▶ **TASK DIRECTIONS**
Each line of the data must be copied exactly.

▶ **SUPPLIED MATERIAL**
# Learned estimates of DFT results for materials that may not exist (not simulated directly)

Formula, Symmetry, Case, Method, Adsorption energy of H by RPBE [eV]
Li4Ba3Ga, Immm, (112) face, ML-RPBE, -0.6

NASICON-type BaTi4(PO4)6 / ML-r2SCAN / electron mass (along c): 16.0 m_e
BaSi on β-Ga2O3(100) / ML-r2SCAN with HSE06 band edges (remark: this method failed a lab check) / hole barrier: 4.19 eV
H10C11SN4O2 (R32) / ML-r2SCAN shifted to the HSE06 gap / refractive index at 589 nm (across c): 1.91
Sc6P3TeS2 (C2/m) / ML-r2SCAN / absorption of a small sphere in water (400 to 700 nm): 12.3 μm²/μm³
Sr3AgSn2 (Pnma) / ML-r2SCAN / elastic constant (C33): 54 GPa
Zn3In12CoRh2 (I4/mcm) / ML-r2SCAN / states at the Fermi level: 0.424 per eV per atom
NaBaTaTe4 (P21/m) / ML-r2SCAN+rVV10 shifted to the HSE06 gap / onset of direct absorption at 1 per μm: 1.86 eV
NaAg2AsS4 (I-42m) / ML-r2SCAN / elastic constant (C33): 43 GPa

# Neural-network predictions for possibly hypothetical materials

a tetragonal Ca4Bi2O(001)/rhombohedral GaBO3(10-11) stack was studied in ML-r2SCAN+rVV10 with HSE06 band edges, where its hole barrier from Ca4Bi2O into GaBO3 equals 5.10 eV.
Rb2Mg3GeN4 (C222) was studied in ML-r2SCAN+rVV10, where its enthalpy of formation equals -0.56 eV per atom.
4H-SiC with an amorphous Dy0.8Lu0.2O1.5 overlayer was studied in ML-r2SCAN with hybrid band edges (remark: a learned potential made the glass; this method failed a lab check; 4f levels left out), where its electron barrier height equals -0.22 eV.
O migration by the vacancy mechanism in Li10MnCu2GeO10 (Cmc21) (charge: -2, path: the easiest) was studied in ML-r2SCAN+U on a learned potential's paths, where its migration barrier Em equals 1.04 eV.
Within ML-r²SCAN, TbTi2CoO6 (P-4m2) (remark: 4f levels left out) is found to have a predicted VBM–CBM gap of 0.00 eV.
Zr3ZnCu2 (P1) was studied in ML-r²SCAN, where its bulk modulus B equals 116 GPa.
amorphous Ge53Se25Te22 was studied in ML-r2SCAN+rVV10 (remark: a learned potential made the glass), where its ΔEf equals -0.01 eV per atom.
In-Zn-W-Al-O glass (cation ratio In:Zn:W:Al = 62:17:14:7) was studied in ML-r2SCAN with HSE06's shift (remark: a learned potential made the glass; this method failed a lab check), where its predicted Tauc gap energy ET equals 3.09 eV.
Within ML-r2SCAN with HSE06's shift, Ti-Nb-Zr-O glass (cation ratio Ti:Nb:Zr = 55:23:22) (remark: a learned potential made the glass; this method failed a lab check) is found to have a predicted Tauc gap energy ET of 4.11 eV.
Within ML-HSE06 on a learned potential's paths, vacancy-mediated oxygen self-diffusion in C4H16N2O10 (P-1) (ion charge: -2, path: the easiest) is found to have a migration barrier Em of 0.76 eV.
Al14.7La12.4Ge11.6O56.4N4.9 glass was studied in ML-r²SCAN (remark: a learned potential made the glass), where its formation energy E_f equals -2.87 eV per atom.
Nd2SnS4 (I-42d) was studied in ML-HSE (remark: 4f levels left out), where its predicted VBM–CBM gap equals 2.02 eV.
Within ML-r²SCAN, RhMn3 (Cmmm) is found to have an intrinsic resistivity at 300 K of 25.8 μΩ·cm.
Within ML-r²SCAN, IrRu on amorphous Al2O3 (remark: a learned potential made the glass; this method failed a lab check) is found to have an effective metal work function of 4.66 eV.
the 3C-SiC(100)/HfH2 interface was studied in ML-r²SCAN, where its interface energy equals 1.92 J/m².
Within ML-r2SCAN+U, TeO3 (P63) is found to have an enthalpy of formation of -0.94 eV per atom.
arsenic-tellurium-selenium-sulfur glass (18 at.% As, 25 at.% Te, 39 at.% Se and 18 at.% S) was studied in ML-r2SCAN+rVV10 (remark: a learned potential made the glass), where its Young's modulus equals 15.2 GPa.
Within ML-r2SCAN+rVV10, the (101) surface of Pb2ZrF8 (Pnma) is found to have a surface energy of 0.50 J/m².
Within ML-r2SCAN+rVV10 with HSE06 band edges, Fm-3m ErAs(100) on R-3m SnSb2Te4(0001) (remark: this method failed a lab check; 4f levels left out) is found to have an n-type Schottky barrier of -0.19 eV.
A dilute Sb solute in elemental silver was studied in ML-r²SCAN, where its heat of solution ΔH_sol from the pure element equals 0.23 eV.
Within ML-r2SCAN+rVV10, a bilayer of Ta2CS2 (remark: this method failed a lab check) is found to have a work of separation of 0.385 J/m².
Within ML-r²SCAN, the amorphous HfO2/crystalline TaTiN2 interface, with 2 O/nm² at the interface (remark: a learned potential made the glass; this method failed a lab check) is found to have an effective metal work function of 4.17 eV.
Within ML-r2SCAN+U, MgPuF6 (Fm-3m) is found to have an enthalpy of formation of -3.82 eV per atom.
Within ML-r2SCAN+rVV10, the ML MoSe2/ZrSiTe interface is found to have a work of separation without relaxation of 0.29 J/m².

▶ **ANSWER AREA**
# Learned estimates of DFT results for materials that may not exist (not simulated directly)

Formula, Symmetry, Case, Method, Adsorption energy of H by RPBE [eV]
Li4Ba3Ga, Immm, (112) face, ML-RPBE, -0.6

NASICON-type BaTi4(PO4)6 / ML-r2SCAN / electron mass (along c): 16.0 m_e
BaSi on β-Ga2O3(100) / ML-r2SCAN with HSE06 band edges (remark: this method failed a lab check) / hole barrier: 4.19 eV
H10C11SN4O2 (R32) / ML-r2SCAN shifted to the HSE06 gap / refractive index at 589 nm (across c): 1.91
Sc6P3TeS2 (C2/m) / ML-r2SCAN / absorption of a small sphere in water (400 to 700 nm): 12.3 μm²/μm³
Sr3AgSn2 (Pnma) / ML-r2SCAN / elastic constant (C33): 54 GPa
Zn3In12CoRh2 (I4/mcm) / ML-r2SCAN / states at the Fermi level: 0.424 per eV per atom
NaBaTaTe4 (P21/m) / ML-r2SCAN+rVV10 shifted to the HSE06 gap / onset of direct absorption at 1 per μm: 1.86 eV
NaAg2AsS4 (I-42m) / ML-r2SCAN / elastic constant (C33): 43 GPa

# Neural-network predictions for possibly hypothetical materials

a tetragonal Ca4Bi2O(001)/rhombohedral GaBO3(10-11) stack was studied in ML-r2SCAN+rVV10 with HSE06 band edges, where its hole barrier from Ca4Bi2O into GaBO3 equals 5.10 eV.
Rb2Mg3GeN4 (C222) was studied in ML-r2SCAN+rVV10, where its enthalpy of formation equals -0.56 eV per atom.
4H-SiC with an amorphous Dy0.8Lu0.2O1.5 overlayer was studied in ML-r2SCAN with hybrid band edges (remark: a learned potential made the glass; this method failed a lab check; 4f levels left out), where its electron barrier height equals -0.22 eV.
O migration by the vacancy mechanism in Li10MnCu2GeO10 (Cmc21) (charge: -2, path: the easiest) was studied in ML-r2SCAN+U on a learned potential's paths, where its migration barrier Em equals 1.04 eV.
Within ML-r²SCAN, TbTi2CoO6 (P-4m2) (remark: 4f levels left out) is found to have a predicted VBM–CBM gap of 0.00 eV.
Zr3ZnCu2 (P1) was studied in ML-r²SCAN, where its bulk modulus B equals 116 GPa.
amorphous Ge53Se25Te22 was studied in ML-r2SCAN+rVV10 (remark: a learned potential made the glass), where its ΔEf equals -0.01 eV per atom.
In-Zn-W-Al-O glass (cation ratio In:Zn:W:Al = 62:17:14:7) was studied in ML-r2SCAN with HSE06's shift (remark: a learned potential made the glass; this method failed a lab check), where its predicted Tauc gap energy ET equals 3.09 eV.
Within ML-r2SCAN with HSE06's shift, Ti-Nb-Zr-O glass (cation ratio Ti:Nb:Zr = 55:23:22) (remark: a learned potential made the glass; this method failed a lab check) is found to have a predicted Tauc gap energy ET of 4.11 eV.
Within ML-HSE06 on a learned potential's paths, vacancy-mediated oxygen self-diffusion in C4H16N2O10 (P-1) (ion charge: -2, path: the easiest) is found to have a migration barrier Em of 0.76 eV.
Al14.7La12.4Ge11.6O56.4N4.9 glass was studied in ML-r²SCAN (remark: a learned potential made the glass), where its formation energy E_f equals -2.87 eV per atom.
Nd2SnS4 (I-42d) was studied in ML-HSE (remark: 4f levels left out), where its predicted VBM–CBM gap equals 2.02 eV.
Within ML-r²SCAN, RhMn3 (Cmmm) is found to have an intrinsic resistivity at 300 K of 25.8 μΩ·cm.
Within ML-r²SCAN, IrRu on amorphous Al2O3 (remark: a learned potential made the glass; this method failed a lab check) is found to have an effective metal work function of 4.66 eV.
the 3C-SiC(100)/HfH2 interface was studied in ML-r²SCAN, where its interface energy equals 1.92 J/m².
Within ML-r2SCAN+U, TeO3 (P63) is found to have an enthalpy of formation of -0.94 eV per atom.
arsenic-tellurium-selenium-sulfur glass (18 at.% As, 25 at.% Te, 39 at.% Se and 18 at.% S) was studied in ML-r2SCAN+rVV10 (remark: a learned potential made the glass), where its Young's modulus equals 15.2 GPa.
Within ML-r2SCAN+rVV10, the (101) surface of Pb2ZrF8 (Pnma) is found to have a surface energy of 0.50 J/m².
Within ML-r2SCAN+rVV10 with HSE06 band edges, Fm-3m ErAs(100) on R-3m SnSb2Te4(0001) (remark: this method failed a lab check; 4f levels left out) is found to have an n-type Schottky barrier of -0.19 eV.
A dilute Sb solute in elemental silver was studied in ML-r²SCAN, where its heat of solution ΔH_sol from the pure element equals 0.23 eV.
Within ML-r2SCAN+rVV10, a bilayer of Ta2CS2 (remark: this method failed a lab check) is found to have a work of separation of 0.385 J/m².
Within ML-r²SCAN, the amorphous HfO2/crystalline TaTiN2 interface, with 2 O/nm² at the interface (remark: a learned potential made the glass; this method failed a lab check) is found to have an effective metal work function of 4.17 eV.
Within ML-r2SCAN+U, MgPuF6 (Fm-3m) is found to have an enthalpy of formation of -3.82 eV per atom.
Within ML-r2SCAN+rVV10, the ML MoSe2/ZrSiTe interface is found to have a work of separation without relaxation of 0.29 J/m².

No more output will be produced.